__PROBLEM__
In the entries below, which lines run from the one containing "moment 3.580 μB |" to the one containing "DFT results"? Copy exactly those lines, ends included, and no others.

* * * *

* Sc$_2$Ir$_2$Al [Immm]: DFT-r2SCAN E$_f$ -1.0 eV atom⁻¹
* CAsF₅N₂OTe₂ [No. 14]: r²SCAN+rVV10 E$_f$ -1.1 eV atom⁻¹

Computed values

PET-MAD-S 1.6 (machine-learned potential) run on SrMg2PbGe [I4mm] finished: formation energy from the elements = -0.5 eV per atom
rSCAN run on Pt7Sb [Fm-3m] (remark: doubtful: it includes the strain energy of another functional's geometry) finished: formation energy from the elements = -0.1 eV per atom
vdW-DF-cx run on ZrWSe4 [P2/m] finished: near-Fermi-level density of states (DOS, window half-width ≈ 0.2 eV) = 0.559 states/eV per atom
vdW-DF3-opt1 run on Ta2Re2S7Te [P3m1] finished: formation energy from the elements = -0.8 eV per atom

First-principles data

| crystal | symmetry | system | theory | remark | result |
|---|---|---|---|---|---|
| TaNbAsP | Imm2 | -3.6% biaxial strain in (010), no Poisson relaxation | PBEsol | - | N(E) within ~0.2 eV of E_F 0.152 states/eV per atom; mean carrier speed at the Fermi energy 3.855 10⁵ m/s; strain energy 61.73 meV atom⁻¹; mean biaxial stress (tension positive) -18.01 GPa |
| MoReS₄ | - | sheet, biaxially strained in plane by +3% | r2SCAN+SOC | - | N(E) within ~0.2 eV of E_F 0.386 states/eV per atom |
| MnCoPt₃Ni₃ | P-4m2 | -1.5% equibiaxial strain in (001) | r2SCAN | - | N(E) within ~0.2 eV of E_F 1.169 states/eV per atom; DOS spin polarization near E_F 15.55 %; maximum local spin moment 3.580 μB |
| Sc2MgTl | Fm-3m | - | PBEsol | - | N(E) within ~0.2 eV of E_F 1.008 states/eV per atom; mean carrier speed at the Fermi energy 1.965 10⁵ m/s |
| BaAu₅ | P6/mmm | - | LDA | doubtful: the k-mesh, or the interpolation on it, may be too coarse | N(E) within ~0.2 eV of E_F 0.487 states/eV per atom |
| WZrSeTe₃ | P3m1 | -0.75% axial strain in the [1-100] direction | rev-vdW-DF2 | - | N(E) within ~0.2 eV of E_F 0.348 states/eV per atom |
| fluorite-type CoSi₂ | Fm-3m | under 6 GPa pressure | PBE | - | N(E) within ~0.2 eV of E_F 0.328 states/eV per atom; mean carrier speed at the Fermi energy 7.662 10⁵ m/s |
| IrCu | P4/mmm | - | r2SCAN | - | N(E) within ~0.2 eV of E_F 1.453 states/eV per atom; mean carrier speed at the Fermi energy 3.601 10⁵ m/s |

DFT results

bare Ru(0001) vs. a-TiO₂ (4.1 OH/nm²), initial uptake of dicarbonyl(cyclopentadienyl)(ethyl)ruthenium with no inhibitor, under 10 Pa of precursor by transition-state theory on rev-vdW-DF2//r2SCAN+rVV10 (no better than guessing on published processes) (remark: this method missed its lab check on sticking probabilities; first steps on ideal surfaces, not a film's selectivity; one patch of a glass that a learned potential made; this approach missed its lab check on selectivity; uptake on Ru(0001) may be too high) → log10 uptake rate on Ru(0001) minus log10 uptake rate on TiO₂ at 150 °C 7.9, log10 uptake rate on Ru(0001) minus log10 uptake rate on TiO₂ at 250 °C 7.5, log10 uptake rate on Ru(0001) minus log10 uptake rate on TiO₂ at 350 °C 7.1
First-principles data

Ge5SiN8 (#166), -3.6% strain applied along the [1-100] axis by DFT-LDA (remark: doubtful) -> harmonic mean of the directional hole effective masses 0.803 m0
rock-salt cesium iodide by PBE+D3(BJ) -> harmonic mean of the directional hole effective masses 1.229 m0
Ga4Al2P5Sb (#6) by DFT (PBEsol) -> harmonic mean of the directional hole effective masses 0.263 m0, modulus of rigidity (Hill average) 45.17 GPa, Hill-averaged Young's modulus 113.3 GPa
YScAlN3 (#44) by mBJ -> harmonic mean of the directional hole effective masses 0.453 m0
selenium (Se) (#152), +1% strain applied along the [11-20] axis by r2SCAN+D3(BJ) (remark: doubtful: it relaxed to a cell whose proportions differ from the given one's by over 8%) -> harmonic mean of the directional hole effective masses 0.383 m0, strain energy -0.003 meV/atom, tension-positive uniaxial stress 0.100 GPa; vs experimental value: unstrained Se (trigonal, P3121): hole mass = 1.4 m_e (density-of-states)
Cs2Pb2Cl3Br3 (P-4m2) by DFT (PBE) -> harmonic mean of the directional hole effective masses 0.199 m0
silver tellurite (Ag2TeO3) (#12) by DFT (PBE) (remark: doubtful) -> harmonic mean of the directional hole effective masses 1.326 m0
NaCdHBr2 (Pmmm) by PBEsol+D3(BJ) -> harmonic mean of the directional hole effective masses 0.744 m0
LaBiAl2O6 (I-42m), -1% uniaxial strain along [001] by r2SCAN meta-GGA (remark: doubtful) -> harmonic mean of the directional hole effective masses 1.352 m0
Nb2Mo2O11 (#166) by r2SCAN+D3(BJ)-ATM (remark: doubtful) -> harmonic mean of the directional hole effective masses 2.257 m0
Sc6InAlN8 (P-42m) by DFT (PBEsol) -> harmonic mean of the directional hole effective masses 2.972 m0
indium(III) oxide (In2O3) (#148) by r2SCAN meta-GGA (remark: doubtful) -> harmonic mean of the directional hole effective masses 1.923 m0
CdZnTe2 (#160) by DFT (PBE) -> harmonic mean of the directional hole effective masses 0.154 m0
HfZr2TiO8 (P2/m) by DFT (PBEsol) (remark: doubtful) -> harmonic mean of the directional hole effective masses 0.659 m0
Mg2SSe (#115) by AM05 (remark: doubtful) -> harmonic mean of the directional hole effective masses 0.643 m0
CuAu-ordered Ga2PAs (#115) by DFT (PBEsol) -> harmonic mean of the directional hole effective masses 0.143 m0
K2Zn6O7 (P42/mnm), -2.4% biaxial strain in the (001) plane by r2SCAN meta-GGA (remark: doubtful) -> harmonic mean of the directional hole effective masses 1.457 m0
LaYGa2O6 (#123) by r2SCAN meta-GGA (remark: doubtful) -> harmonic mean of the directional hole effective masses 1.682 m0
W2Mo2S7Se (Pm), -1% biaxial strain in the (001) plane by PBE+D3(BJ) -> harmonic mean of the directional hole effective masses 0.766 m0, strain energy 3.360 meV/atom, mean biaxial stress (tension positive) -2.909 GPa
Rb2CsScF6 (#87) by r2SCAN meta-GGA (remark: doubtful) -> harmonic mean of the directional hole effective masses 3.570 m0
K2NiF4-type dicalcium silicate, +2% isotropic strain within the (110) plane by DFT (PBEsol) (remark: doubtful) -> harmonic mean of the directional hole effective masses 1.072 m0
Cs2InAlH6 (#225) by r2SCAN meta-GGA -> harmonic mean of the directional hole effective masses 0.262 m0
CuGa2Al3O8 (#1) by DFT (PBEsol) (remark: doubtful) -> harmonic mean of the directional hole effective masses 6.155 m0
Sc5InN6 (#10) by WC -> harmonic mean of the directional hole effective masses 0.418 m0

* * * *

__RESPONSE BOX__
| MnCoPt₃Ni₃ | P-4m2 | -1.5% equibiaxial strain in (001) | r2SCAN | - | N(E) within ~0.2 eV of E_F 1.169 states/eV per atom; DOS spin polarization near E_F 15.55 %; maximum local spin moment 3.580 μB |
| Sc2MgTl | Fm-3m | - | PBEsol | - | N(E) within ~0.2 eV of E_F 1.008 states/eV per atom; mean carrier speed at the Fermi energy 1.965 10⁵ m/s |
| BaAu₅ | P6/mmm | - | LDA | doubtful: the k-mesh, or the interpolation on it, may be too coarse | N(E) within ~0.2 eV of E_F 0.487 states/eV per atom |
| WZrSeTe₃ | P3m1 | -0.75% axial strain in the [1-100] direction | rev-vdW-DF2 | - | N(E) within ~0.2 eV of E_F 0.348 states/eV per atom |
| fluorite-type CoSi₂ | Fm-3m | under 6 GPa pressure | PBE | - | N(E) within ~0.2 eV of E_F 0.328 states/eV per atom; mean carrier speed at the Fermi energy 7.662 10⁵ m/s |
| IrCu | P4/mmm | - | r2SCAN | - | N(E) within ~0.2 eV of E_F 1.453 states/eV per atom; mean carrier speed at the Fermi energy 3.601 10⁵ m/s |

DFT results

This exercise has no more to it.